How to complete this task. Could you set down exactly the lines of the data below, starting at the one that holds "bismuth vanadate (BiVO<sub>4</sub>)" and ending at the one that holds "silica (SiO<sub>2</sub>) (Cc), aluminum-for-silicon", both included, and only those?

Records START

CdGeSbP (Cc), missing antimony atom by ML-r2SCAN+rVV10 with HSE06 band edges (remark: further charges may be stable) -> (0/1-) level relative to the valence band maximum 0.14 eV
bismuth vanadate (BiVO<sub>4</sub>) (Pbcn), vanadium-on-bismuth antisite defect by ML-DD-RSH-CAM (remark: further charges may be stable) -> (0/1-) level relative to the valence band maximum 3.02 eV
lutetium orthovanadate (LuVO<sub>4</sub>) (P2/c), interstitial hydrogen atom by ML-DD-RSH-CAM (remark: further charges may be stable) -> (0/1-) level relative to the valence band maximum 3.58 eV
Ga<sub>7</sub>InO<sub>12</sub> (P-1), yttrium-for-indium substitution by ML-DD-RSH-CAM (remark: further charges may be stable) -> (0/1-) level relative to the valence band maximum 5.69 eV
Sr2BiV3O11 (P-1), Mn on V's site by ML-DFT-HSE06 (remark: further charges may be stable) -> (0/1-) level relative to the valence band maximum 2.35 eV
CaSiO3 (P21/c), Cl on O's site by ML-r2SCAN with HSE06 band edges (remark: further charges may be stable) -> (0/1-) level relative to the valence band maximum 5.36 eV
Sr<sub>2</sub>BN<sub>2</sub>F (Pnma), oxygen-for-fluorine substitution by ML-r2SCAN with HSE06 band edges (remark: further charges may be stable) -> (0/1-) level relative to the valence band maximum 0.66 eV
silica (SiO<sub>2</sub>) (Cc), aluminum-for-silicon substitution by ML-DD-RSH-CAM (remark: further charges may be stable) -> (0/1-) level relative to the valence band maximum 3.99 eV
RbSbS<sub>2</sub> (P-1), selenium-for-antimony substitution by ML-r2SCAN+rVV10 with HSE06 band edges (remark: further charges may be stable) -> (0/1-) level relative to the valence band maximum 1.12 eV
CdCuAgSiS<sub>4</sub> (I-4), missing silver atom by ML-r2SCAN+rVV10 with HSE06 band edges (remark: further charges may be stable) -> (0/1-) level relative to the valence band maximum 0.11 eV
lithium hydroxide chloride (Li<sub>2</sub>(OH)Cl) (Pnma), chlorine interstitial by ML-DFT-HSE06 (remark: further charges may be stable) -> (0/1-) level relative to the valence band maximum 2.43 eV
hafnium oxysulfide (HfOS) (P2<sub>1</sub>3), aluminum-for-hafnium substitution by ML-r2SCAN with HSE06 band edges (remark: further charges may be stable) -> (0/1-) level relative to the valence band maximum 0.64 eV
Ba6Sr4Zn5P10O40 (P21), O vacancy by ML-DFT-HSE06 (remark: further charges may be stable) -> (0/1-) level relative to the valence band maximum 5.76 eV
YRbSiS<sub>4</sub> (P2<sub>1</sub>), chromium-for-silicon substitution by ML-r2SCAN with HSE06 band edges (remark: further charges may be stable) -> (0/1-) level relative to the valence band maximum 2.12 eV
BeCAs2 (I-42d), Al on C's site by ML-DFT-HSE06 (remark: further charges may be stable) -> (0/1-) level relative to the valence band maximum 0.38 eV
BiTlKF<sub>6</sub> (P31c), titanium-for-potassium substitution by ML-r2SCAN with HSE06 band edges (remark: further charges may be stable) -> (0/1-) level relative to the valence band maximum 3.18 eV
high-temperature WLa<sub>2</sub>O<sub>6</sub>, lanthanum-on-tungsten antisite defect by ML-r2SCAN with HSE06 band edges (remark: further charges may be stable) -> (0/1-) level relative to the valence band maximum 1.30 eV
MgSnSb2 (I-42d), Ni on Sn's site by ML-r2SCAN+rVV10 with HSE06 band edges (remark: further charges may be stable) -> (0/1-) level relative to the valence band maximum 0.27 eV
Ga<sub>2</sub>BaAs<sub>2</sub> (P2<sub>1</sub>/c), tin-for-arsenic substitution by ML-r2SCAN+rVV10 with HSE06 band edges (remark: further charges may be stable) -> (0/1-) level relative to the valence band maximum 0.36 eV
HgMgSi<sub>2</sub>P<sub>4</sub> (I-4), aluminum-for-silicon substitution by ML-DFT-HSE06 (remark: further charges may be stable) -> (0/1-) level relative to the valence band maximum 0.10 eV
C<sub>17</sub>H<sub>18</sub>O<sub>3</sub> (P-1), oxygen-on-hydrogen antisite defect by ML-DFT-HSE06 (remark: further charges may be stable) -> (0/1-) level relative to the valence band maximum 2.86 eV
Ba2MgGe2O7 (P-421m), Sn on Mg's site by ML-DFT-HSE06 (remark: further charges may be stable) -> (0/1-) level relative to the valence band maximum 5.18 eV
HZO (HfZrO<sub>4</sub>) (P2<sub>1</sub>), samarium-for-zirconium substitution by ML-DFT-HSE06 (remark: further charges may be stable; 4f levels left out) -> (0/1-) level relative to the valence band maximum 0.59 eV
InCa<sub>3</sub>N<sub>3</sub> (P2<sub>1</sub>/c), missing calcium atom by ML-r2SCAN with HSE06 band edges (remark: further charges may be stable) -> (0/1-) level relative to the valence band maximum 0.57 eV
Mg<sub>2</sub>SiTe<sub>4</sub> (Pnnm), silicon-on-tellurium antisite defect by ML-r2SCAN with HSE06 band edges (remark: further charges may be stable) -> (0/1-) level relative to the valence band maximum 0.96 eV
GaInP<sub>2</sub> (P-4m2), magnesium-for-gallium substitution by ML-r2SCAN with HSE06 band edges (remark: further charges may be stable) -> (0/1-) level relative to the valence band maximum 0.03 eV
MnAs<sub>4</sub>S<sub>7</sub> (C2/m), interstitial hydrogen atom by ML-DD-RSH-CAM (remark: further charges may be stable) -> (0/1-) level relative to the valence band maximum 1.07 eV
Cs<sub>2</sub>AgSbTe<sub>4</sub> (I-42m), cesium-on-antimony antisite defect by ML-DFT-HSE06 (remark: further charges may be stable) -> (0/1-) level relative to the valence band maximum 0.45 eV
Hf<sub>3</sub>SiO<sub>8</sub> (I-42m), niobium-for-hafnium substitution by ML-r2SCAN with HSE06 band edges (remark: further charges may be stable) -> (0/1-) level relative to the valence band maximum 4.45 eV
Co2HfSnO6 (Pna21), O vacancy by ML-DD-RSH-CAM (remark: further charges may be stable) -> (0/1-) level relative to the valence band maximum 4.15 eV
V<sub>2</sub>BeO<sub>6</sub> (C2/c), missing vanadium atom by ML-DFT-HSE06 (remark: further charges may be stable) -> (0/1-) level relative to the valence band maximum 2.45 eV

{"compound": "amorphous Ti-Mg-O (cation ratio Ti:Mg = 89:11)", "method": "ML-r2SCAN", "remark": "a learned potential made the glass", "static relative permittivity ε_r": 29.6}
{"compound": "amorphous silicon phosphorus tellurium yttrium oxide (Si0.37P0.32Te0.16Y0.15O2.085)", "method": "ML-r2SCAN", "remark": "a learned potential made the glass", "static relative permittivity ε_r": 7.6}
{"compound": "amorphous hafnium tantalum barium lanthanum oxide (Hf0.4Ta0.36Ba0.12La0.12O2)", "method": "ML-r2SCAN", "remark": "a learned potential made the glass", "static relative permittivity ε_r": 18.1}
{"compound": "amorphous Se-As-Te (40 at.% As and 4 at.% Te, balance Se)", "method": "ML-r2SCAN", "remark": "a learned potential made the glass", "static relative permittivity ε_r": 12.1}
{"compound": "amorphous Se-Ge-Sb (18 at.% Ge and 13 at.% Sb, balance Se)", "method": "ML-r2SCAN", "remark": "a learned potential made the glass", "static relative permittivity ε_r": 11.7}
{"compound": "amorphous Te-Sb-Se-Ge (25 at.% Sb, 23 at.% Se and 17 at.% Ge, balance Te)", "method": "ML-r2SCAN", "remark": "a learned potential made the glass", "static relative permittivity ε_r": 30.8}
{"compound": "amorphous SiBMgON (20.7 at.% Si, 13.4 at.% B, 4.2 at.% Mg, 53.7 at.% O and 8 at.% N)", "method": "ML-r2SCAN", "remark": "a learned potential made the glass", "static relative permittivity ε_r": 4.68}
{"compound": "amorphous SiAlON (35.6 at.% Si, 1.1 at.% Al, 44.3 at.% O and 19 at.% N)", "method": "ML-r2SCAN", "remark": "a learned potential made the glass", "static relative permittivity ε_r": 5.20}
{"compound": "amorphous SiBAlON (19.9 at.% Si, 19.1 at.% B, 2.5 at.% Al, 31.6 at.% O and 26.9 at.% N)", "method": "ML-r2SCAN", "remark": "a learned potential made the glass", "static relative permittivity ε_r": 5.18}
{"compound": "amorphous Se-Sb-Ag-Ni (12 at.% Sb, 12 at.% Ag and 11 at.% Ni, balance Se)", "method": "ML-r2SCAN", "remark": "a learned potential made the glass", "static relative permittivity ε_r": 20.7}
{"compound": "amorphous silicon aluminum boron oxide (Si0.69Al0.26B0.05O1.845)", "method": "ML-r2SCAN", "remark": "a learned potential made the glass", "static relative permittivity ε_r": 4.44}
{"compound": "amorphous Si-Se-S-Sn (25 at.% Se, 15 at.% S and 6 at.% Sn, balance Si)", "method": "ML-r2SCAN", "remark": "a learned potential made the glass", "static relative permittivity ε_r": 11.0}
{"compound": "amorphous niobium titanium lanthanum oxide (Nb0.44Ti0.31La0.25O2.095)", "method": "ML-r2SCAN", "remark": "a learned potential made the glass", "static relative permittivity ε_r": 25.6}
{"compound": "amorphous Nb-Se-Te (35 at.% Se and 6 at.% Te, balance Nb)", "method": "ML-r2SCAN", "remark": "a learned potential made the glass", "static relative permittivity ε_r": 19.1}
{"compound": "amorphous tantalum germanium aluminum magnesium oxide (Ta0.6Ge0.18Al0.11Mg0.11O2.135)", "method": "ML-r2SCAN", "remark": "a learned potential made the glass", "static relative permittivity ε_r": 13.9}
{"compound": "amorphous S60Ti25Sn15 oxide", "method": "ML-r2SCAN", "remark": "a learned potential made the glass", "static relative permittivity ε_r": 10.3}
{"compound": "amorphous Ti40Hf35Zr25 oxide", "method": "ML-r2SCAN", "remark": "a learned potential made the glass", "static relative permittivity ε_r": 23.8}
{"compound": "amorphous S-Ga-Sb (35 at.% Ga and 22 at.% Sb, balance S)", "method": "ML-r2SCAN", "remark": "a learned potential made the glass", "static relative permittivity ε_r": 17.2}
{"compound": "amorphous P-In-Ge-Ag (16 at.% In, 13 at.% Ge and 7 at.% Ag, balance P)", "method": "ML-r2SCAN", "remark": "a learned potential made the glass", "static relative permittivity ε_r": 17.6}
{"compound": "amorphous In51Zn29Y13Al7 oxide", "method": "ML-r2SCAN", "remark": "a learned potential made the glass", "static relative permittivity ε_r": 15.3}
{"compound": "amorphous Si61B24Zr15 oxide", "method": "ML-r2SCAN", "remark": "a learned potential made the glass", "static relative permittivity ε_r": 5.05}
{"compound": "amorphous Al-Y-O (cation ratio Al:Y = 72:28)", "method": "ML-r2SCAN", "remark": "a learned potential made the glass", "static relative permittivity ε_r": 11.3}
{"compound": "amorphous Ag57H31N12 at 2.088 g/cm³", "method": "ML-r2SCAN", "remark": "a learned potential made the glass", "static relative permittivity ε_r": 16.7}
{"compound": "amorphous SiAlON (34.2 at.% Si, 5.1 at.% Al, 29.7 at.% O and 30.9 at.% N)", "method": "ML-r2SCAN", "remark": "a learned potential made the glass", "static relative permittivity ε_r": 6.77}
{"compound": "amorphous SiGeON (33.3 at.% Si, 1.4 at.% Ge, 57.5 at.% O and 7.8 at.% N)", "method": "ML-r2SCAN", "remark": "a learned potential made the glass", "static relative permittivity ε_r": 4.34}
{"compound": "amorphous Si66Li23B11 oxide", "method": "ML-r2SCAN", "remark": "a learned potential made the glass", "static relative permittivity ε_r": 4.80}
{"compound": "amorphous silicon hafnium titanium magnesium oxide (Si0.42Hf0.38Ti0.1Mg0.1O1.9)", "method": "ML-r2SCAN", "remark": "a learned potential made the glass", "static relative permittivity ε_r": 10.3}
{"compound": "amorphous Si55Al37Ni8 oxide", "method": "ML-r2SCAN", "remark": "a learned potential made the glass", "static relative permittivity ε_r": 5.44}
{"compound": "amorphous Co93Ti7 oxide", "method": "ML-r2SCAN", "remark": "a learned potential made the glass", "static relative permittivity ε_r": 14.6}
{"compound": "amorphous Ge11As17S60Te12", "method": "ML-r2SCAN", "remark": "a learned potential made the glass", "static relative permittivity ε_r": 8.8}
{"compound": "amorphous Ga40Ta40Ti20 oxide", "method": "ML-r2SCAN", "remark": "a learned potential made the glass", "static relative permittivity ε_r": 15.9}
{"compound": "amorphous Zr51Ti38Si11 oxynitride with 51% N", "method": "ML-r2SCAN", "remark": "a learned potential made the glass", "static relative permittivity ε_r": 28.6}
{"formula": "Ba2GaAl3", "sg": "Fmmm", "case": "(010) surface", "xc": "ML-RPBE", "ΔE_N (RPBE) [eV]": -0.62}
{"formula": "orthorhombic CuPtHfS2(0 1 0)", "sg": "Cmc21", "xc": "an ML model of the study of adsorption in HSE06 (starting from r2SCAN+rVV10's structures)", "HSE06 adsorption energy of CO [eV]": -0.68}
{"formula": "tetragonal La5NSe4(1 0 3)", "sg": "I4/mmm", "xc": "an ML model of the study of adsorption in HSE06 (starting from r2SCAN's structures)", "Ead of H using HSE06 [eV]": -0.65}
{"formula": "orthorhombic Mg3Rh2Ge3(0 1 0)", "sg": "Cmcm", "xc": "an ML model of the study of adsorption in HSE06 (starting from r2SCAN's structures)", "Ead of O using HSE06 [eV]": -0.50}
{"formula": "triclinic Nb5Ge4(0 1 0)", "sg": "P1", "xc": "an ML model of the study of adsorption in HSE06 (starting from r2SCAN's structures)", "HSE06 adsorption energy of H2O [eV]": -0.85}
{"formula": "tetragonal V2AlSb3(1 0 2)", "sg": "P-4m2", "xc": "ML-DFT-r2SCAN", "CO adsorption energy (r2SCAN) [eV]": -1.76}
{"formula": "VAl3B8", "sg": "P6/mmm", "case": "(10-11) surface", "xc": "ML-RPBE", "ΔE_H (RPBE) [eV]": -0.54}
{"formula": "Re4Ir9Pt3", "sg": "R3", "case": "(20-25) surface", "xc": "ML-RPBE", "ΔE_H (RPBE) [eV]": -0.46}
{"formula": "cubic GeN(3 1 1)", "sg": "Fm-3m", "xc": "ML-DFT-r2SCAN", "CO adsorption energy (r2SCAN) [eV]": -0.60}
{"formula": "Cd7HgTe6S2", "sg": "R3m", "case": "(01-15) surface", "xc": "an ML model of the study of adsorption in HSE06 (starting from r2SCAN+rVV10's structures)", "HSE06 adsorption energy of CO [eV]": -0.18}
{"formula": "cubic TiMnFeAl(1 1 0)", "sg": "F-43m", "xc": "ML-DFT-r2SCAN", "NH3 adsorption energy (r2SCAN) [eV]": -1.12}
{"formula": "cubic Ti8Ta17W7(1 1 0)", "sg": "Fm-3m", "xc": "ML-RPBE", "ΔE_H (RPBE) [eV]": -0.93}
{"formula": "Mo3Co2AsN", "sg": "Fd-3m", "case": "(310) surface", "xc": "ML-RPBE", "ΔE_N (RPBE) [eV]": -1.15}
{"formula": "monoclinic Rh5CuIn6(1 1 0)", "sg": "P2/m", "xc": "an ML model of the study of adsorption in HSE06+D4 (starting from r2SCAN's structures)", "E_ads of HCOO (HSE06+D4) [eV]": -1.49}
{"formula": "AgRhSnS3", "sg": "Cmcm", "case": "(130) surface", "xc": "ML-DFT-r2SCAN", "OH adsorption energy (r2SCAN) [eV]": 0.21}
{"formula": "orthorhombic TaMnSi2(0 1 0)", "sg": "Immm", "xc": "ML-DFT-r2SCAN", "H2O adsorption energy (r2SCAN) [eV]": -0.86}
{"formula": "InAl2Sb3", "sg": "Pmn21", "case": "(120) surface", "xc": "ML-RPBE", "ΔE_S (RPBE) [eV]": -0.29}
{"formula": "trigonal ordered BaMg0.5Zn1.5P2(02-21)", "sg": "P-3m1", "xc": "ML-RPBE", "ΔE_H (RPBE) [eV]": 0.46}
{"formula": "monoclinic FeCo7As8(0 2 1)", "sg": "Cm", "xc": "an ML model of the study of adsorption in HSE06 (starting from r2SCAN's structures)", "Ead of O using HSE06 [eV]": 0.94}
{"formula": "orthorhombic Ta2W15In2Sb(0 2 1)", "sg": "Pmm2", "xc": "ML-RPBE", "RPBE adsorption energy of HCOO [eV]": -2.30}
{"formula": "trigonal titanium disulfide(0001)", "sg": "P-3m1", "xc": "ML-DFT-r2SCAN", "H adsorption energy (r2SCAN) [eV]": 0.37}
{"formula": "trigonal Al7Pb13Zr4Te8(0001)", "sg": "P3m1", "xc": "an ML model of the study of adsorption in HSE06+D4 (starting from r2SCAN's structures)", "S adsorption energy (HSE06+D4) [eV]": -0.24}
{"formula": "V7Ni", "sg": "Im-3m", "case": "(310) surface", "xc": "ML-RPBE", "ΔE_H (RPBE) [eV]": -0.82}
{"formula": "orthorhombic ZrW2C(0 1 0)", "sg": "Cmcm", "xc": "ML-RPBE", "RPBE adsorption energy of CO [eV]": -2.16}
{"formula": "hexagonal V2InC(10-10)", "sg": "P63/mmc", "xc": "ML-RPBE", "RPBE adsorption energy of OH [eV]": -0.80}
{"formula": "cubic Nb2Co21C6(3 3 1)", "sg": "Fm-3m", "xc": "ML-RPBE", "ΔE_O (RPBE) [eV]": -1.00}
{"formula": "Zr3TiMn8", "sg": "R3m", "case": "(0001) surface", "xc": "an ML model of the study of adsorption in HSE06+D4 (starting from r2SCAN's structures)", "H adsorption energy (HSE06+D4) [eV]": -1.00}
{"formula": "tetragonal V2InSi3(1 1 1)", "sg": "P4mm", "xc": "an ML model of the study of adsorption in HSE06 (starting from r2SCAN's structures)", "Ead of H using HSE06 [eV]": -0.53}
{"formula": "monoclinic Zr4AsSi5(1 0 0)", "sg": "C2/m", "xc": "an ML model of the study of adsorption in HSE06 (starting from r2SCAN's structures)", "Ead of H using HSE06 [eV]": -0.35}
{"formula": "orthorhombic Y3TaO7(1 3 2)", "sg": "Cmcm", "xc": "ML-DFT-r2SCAN", "NH3 adsorption energy (r2SCAN) [eV]": -1.23}
{"formula": "orthorhombic CaFe2Ga5(0 1 0)", "sg": "Immm", "xc": "an ML model of the study of adsorption in HSE06+D4 (starting from r2SCAN's structures)", "H adsorption energy (HSE06+D4) [eV]": -0.61}
{"formula": "HfSnSi", "sg": "C2/c", "case": "(11-1) surface", "xc": "ML-DFT-r2SCAN", "N adsorption energy (r2SCAN) [eV]": -1.07}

Records END

Task response.
bismuth vanadate (BiVO<sub>4</sub>) (Pbcn), vanadium-on-bismuth antisite defect by ML-DD-RSH-CAM (remark: further charges may be stable) -> (0/1-) level relative to the valence band maximum 3.02 eV
lutetium orthovanadate (LuVO<sub>4</sub>) (P2/c), interstitial hydrogen atom by ML-DD-RSH-CAM (remark: further charges may be stable) -> (0/1-) level relative to the valence band maximum 3.58 eV
Ga<sub>7</sub>InO<sub>12</sub> (P-1), yttrium-for-indium substitution by ML-DD-RSH-CAM (remark: further charges may be stable) -> (0/1-) level relative to the valence band maximum 5.69 eV
Sr2BiV3O11 (P-1), Mn on V's site by ML-DFT-HSE06 (remark: further charges may be stable) -> (0/1-) level relative to the valence band maximum 2.35 eV
CaSiO3 (P21/c), Cl on O's site by ML-r2SCAN with HSE06 band edges (remark: further charges may be stable) -> (0/1-) level relative to the valence band maximum 5.36 eV
Sr<sub>2</sub>BN<sub>2</sub>F (Pnma), oxygen-for-fluorine substitution by ML-r2SCAN with HSE06 band edges (remark: further charges may be stable) -> (0/1-) level relative to the valence band maximum 0.66 eV
silica (SiO<sub>2</sub>) (Cc), aluminum-for-silicon substitution by ML-DD-RSH-CAM (remark: further charges may be stable) -> (0/1-) level relative to the valence band maximum 3.99 eV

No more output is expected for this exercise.